→ Work to complete: Could you reproduce all of the records exactly?

→ Extracted data:
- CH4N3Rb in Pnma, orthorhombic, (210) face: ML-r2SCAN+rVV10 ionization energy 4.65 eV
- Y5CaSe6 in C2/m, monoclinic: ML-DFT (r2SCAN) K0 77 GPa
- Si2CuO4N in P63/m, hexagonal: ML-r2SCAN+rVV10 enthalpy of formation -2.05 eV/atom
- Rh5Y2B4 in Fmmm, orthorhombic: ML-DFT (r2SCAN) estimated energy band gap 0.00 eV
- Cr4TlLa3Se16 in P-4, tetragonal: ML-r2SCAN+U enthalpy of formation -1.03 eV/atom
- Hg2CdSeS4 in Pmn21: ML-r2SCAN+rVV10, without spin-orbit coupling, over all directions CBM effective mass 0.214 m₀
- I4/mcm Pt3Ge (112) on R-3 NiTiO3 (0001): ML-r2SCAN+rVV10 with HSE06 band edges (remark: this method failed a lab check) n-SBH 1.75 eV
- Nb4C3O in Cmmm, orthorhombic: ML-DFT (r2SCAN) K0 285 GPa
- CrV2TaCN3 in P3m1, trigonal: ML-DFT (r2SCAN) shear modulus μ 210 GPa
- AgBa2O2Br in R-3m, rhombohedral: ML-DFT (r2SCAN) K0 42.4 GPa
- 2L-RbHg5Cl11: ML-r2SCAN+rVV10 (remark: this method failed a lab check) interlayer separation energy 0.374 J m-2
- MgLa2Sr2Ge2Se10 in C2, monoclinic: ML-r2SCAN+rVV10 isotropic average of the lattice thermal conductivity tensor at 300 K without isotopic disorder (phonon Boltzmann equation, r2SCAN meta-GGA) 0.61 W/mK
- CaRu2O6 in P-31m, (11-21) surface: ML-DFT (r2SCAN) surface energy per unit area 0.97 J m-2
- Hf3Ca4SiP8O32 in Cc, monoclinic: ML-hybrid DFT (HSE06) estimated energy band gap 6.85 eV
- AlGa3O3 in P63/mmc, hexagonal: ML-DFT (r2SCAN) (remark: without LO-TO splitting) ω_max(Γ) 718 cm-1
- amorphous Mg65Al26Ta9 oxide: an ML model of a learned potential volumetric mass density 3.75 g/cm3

→ Worked solution:
- CH4N3Rb in Pnma, orthorhombic, (210) face: ML-r2SCAN+rVV10 ionization energy 4.65 eV
- Y5CaSe6 in C2/m, monoclinic: ML-DFT (r2SCAN) K0 77 GPa
- Si2CuO4N in P63/m, hexagonal: ML-r2SCAN+rVV10 enthalpy of formation -2.05 eV/atom
- Rh5Y2B4 in Fmmm, orthorhombic: ML-DFT (r2SCAN) estimated energy band gap 0.00 eV
- Cr4TlLa3Se16 in P-4, tetragonal: ML-r2SCAN+U enthalpy of formation -1.03 eV/atom
- Hg2CdSeS4 in Pmn21: ML-r2SCAN+rVV10, without spin-orbit coupling, over all directions CBM effective mass 0.214 m₀
- I4/mcm Pt3Ge (112) on R-3 NiTiO3 (0001): ML-r2SCAN+rVV10 with HSE06 band edges (remark: this method failed a lab check) n-SBH 1.75 eV
- Nb4C3O in Cmmm, orthorhombic: ML-DFT (r2SCAN) K0 285 GPa
- CrV2TaCN3 in P3m1, trigonal: ML-DFT (r2SCAN) shear modulus μ 210 GPa
- AgBa2O2Br in R-3m, rhombohedral: ML-DFT (r2SCAN) K0 42.4 GPa
- 2L-RbHg5Cl11: ML-r2SCAN+rVV10 (remark: this method failed a lab check) interlayer separation energy 0.374 J m-2
- MgLa2Sr2Ge2Se10 in C2, monoclinic: ML-r2SCAN+rVV10 isotropic average of the lattice thermal conductivity tensor at 300 K without isotopic disorder (phonon Boltzmann equation, r2SCAN meta-GGA) 0.61 W/mK
- CaRu2O6 in P-31m, (11-21) surface: ML-DFT (r2SCAN) surface energy per unit area 0.97 J m-2
- Hf3Ca4SiP8O32 in Cc, monoclinic: ML-hybrid DFT (HSE06) estimated energy band gap 6.85 eV
- AlGa3O3 in P63/mmc, hexagonal: ML-DFT (r2SCAN) (remark: without LO-TO splitting) ω_max(Γ) 718 cm-1
- amorphous Mg65Al26Ta9 oxide: an ML model of a learned potential volumetric mass density 3.75 g/cm3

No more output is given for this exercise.